ABOUT THIS EXERCISE: Repeat the records below exactly.

(Stored data entries)
▼
1. BaCa5Te6 (C2/m), La_Ba, at the allowed chemical potentials that minimize its formation energy: ML-r2SCAN+rVV10 with HSE06 band edges (remark: further charges may be stable) defect formation energy of the +1 charge state for E_F at the valence band edge -2.1 eV
2. MnCd2Te3 (Cmc21), V_Mn, at the allowed chemical potentials that minimize its formation energy: ML-r2SCAN+rVV10 with HSE06 band edges (remark: further charges may be stable) defect formation energy of the +1 charge state for E_F at the valence band edge 1.5 eV
3. BiTeO4 (C2), S_O, at the allowed chemical potentials that minimize its formation energy: ML-r2SCAN with HSE06 band edges (remark: further charges may be stable) defect formation energy of the +1 charge state for E_F at the valence band edge 3.3 eV
4. SrGeN2 (R-3m), N_i, at the allowed chemical potentials that minimize its formation energy: ML-r2SCAN with HSE06 band edges (remark: further charges may be stable) defect formation energy of the +1 charge state for E_F at the valence band edge 2.6 eV
5. Sr6Sb2AsP (P-1), Te_Sb, at the allowed chemical potentials that minimize its formation energy: ML-r2SCAN+rVV10 with HSE06 band edges (remark: further charges may be stable) defect formation energy of the +1 charge state for E_F at the valence band edge -0.5 eV
6. La2YTaO7 (Cmcm), H_O, at the allowed chemical potentials that minimize its formation energy: ML-r2SCAN with HSE06 band edges (remark: further charges may be stable) defect formation energy of the +1 charge state for E_F at the valence band edge -2.5 eV
7. orthorhombic perovskite YScO3, Zr_Y, at the allowed chemical potentials that minimize its formation energy: ML-r2SCAN with HSE06 band edges (remark: further charges may be stable) defect formation energy of the +1 charge state for E_F at the valence band edge -3.7 eV
8. Ag2CdSiSe2S2 (C2), Cl_S, at the allowed chemical potentials that minimize its formation energy: ML-r2SCAN with HSE06 band edges (remark: further charges may be stable) defect formation energy of the +1 charge state for E_F at the valence band edge 0.0 eV
9. Ga3AlN4 (P-43m), interstitial H, in the growth that favours it most: ML-r2SCAN with HSE06 band edges (remark: further charges may be stable) defect formation energy of the +1 charge state for E_F at the valence band edge 0.0 eV
10. Zn2SnSiP4 (I-4), Ni_Zn, at the allowed chemical potentials that minimize its formation energy: ML-r2SCAN with HSE06 band edges (remark: further charges may be stable) defect formation energy of the +1 charge state for E_F at the valence band edge 0.9 eV
11. Ca4SiP4 (P42/nmc), O_P, at the allowed chemical potentials that minimize its formation energy: ML-r2SCAN with HSE06 band edges (remark: further charges may be stable) defect formation energy of the +1 charge state for E_F at the valence band edge 0.5 eV
12. Y3Cu3Sb4 (I-43d), Mg_Cu, at the allowed chemical potentials that minimize its formation energy: ML-r2SCAN with HSE06 band edges (remark: further charges may be stable) defect formation energy of the +1 charge state for E_F at the valence band edge 1.7 eV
▲
SOLUTION FOR THIS EXERCISE:
1. BaCa5Te6 (C2/m), La_Ba, at the allowed chemical potentials that minimize its formation energy: ML-r2SCAN+rVV10 with HSE06 band edges (remark: further charges may be stable) defect formation energy of the +1 charge state for E_F at the valence band edge -2.1 eV
2. MnCd2Te3 (Cmc21), V_Mn, at the allowed chemical potentials that minimize its formation energy: ML-r2SCAN+rVV10 with HSE06 band edges (remark: further charges may be stable) defect formation energy of the +1 charge state for E_F at the valence band edge 1.5 eV
3. BiTeO4 (C2), S_O, at the allowed chemical potentials that minimize its formation energy: ML-r2SCAN with HSE06 band edges (remark: further charges may be stable) defect formation energy of the +1 charge state for E_F at the valence band edge 3.3 eV
4. SrGeN2 (R-3m), N_i, at the allowed chemical potentials that minimize its formation energy: ML-r2SCAN with HSE06 band edges (remark: further charges may be stable) defect formation energy of the +1 charge state for E_F at the valence band edge 2.6 eV
5. Sr6Sb2AsP (P-1), Te_Sb, at the allowed chemical potentials that minimize its formation energy: ML-r2SCAN+rVV10 with HSE06 band edges (remark: further charges may be stable) defect formation energy of the +1 charge state for E_F at the valence band edge -0.5 eV
6. La2YTaO7 (Cmcm), H_O, at the allowed chemical potentials that minimize its formation energy: ML-r2SCAN with HSE06 band edges (remark: further charges may be stable) defect formation energy of the +1 charge state for E_F at the valence band edge -2.5 eV
7. orthorhombic perovskite YScO3, Zr_Y, at the allowed chemical potentials that minimize its formation energy: ML-r2SCAN with HSE06 band edges (remark: further charges may be stable) defect formation energy of the +1 charge state for E_F at the valence band edge -3.7 eV
8. Ag2CdSiSe2S2 (C2), Cl_S, at the allowed chemical potentials that minimize its formation energy: ML-r2SCAN with HSE06 band edges (remark: further charges may be stable) defect formation energy of the +1 charge state for E_F at the valence band edge 0.0 eV
9. Ga3AlN4 (P-43m), interstitial H, in the growth that favours it most: ML-r2SCAN with HSE06 band edges (remark: further charges may be stable) defect formation energy of the +1 charge state for E_F at the valence band edge 0.0 eV
10. Zn2SnSiP4 (I-4), Ni_Zn, at the allowed chemical potentials that minimize its formation energy: ML-r2SCAN with HSE06 band edges (remark: further charges may be stable) defect formation energy of the +1 charge state for E_F at the valence band edge 0.9 eV
11. Ca4SiP4 (P42/nmc), O_P, at the allowed chemical potentials that minimize its formation energy: ML-r2SCAN with HSE06 band edges (remark: further charges may be stable) defect formation energy of the +1 charge state for E_F at the valence band edge 0.5 eV
12. Y3Cu3Sb4 (I-43d), Mg_Cu, at the allowed chemical potentials that minimize its formation energy: ML-r2SCAN with HSE06 band edges (remark: further charges may be stable) defect formation energy of the +1 charge state for E_F at the valence band edge 1.7 eV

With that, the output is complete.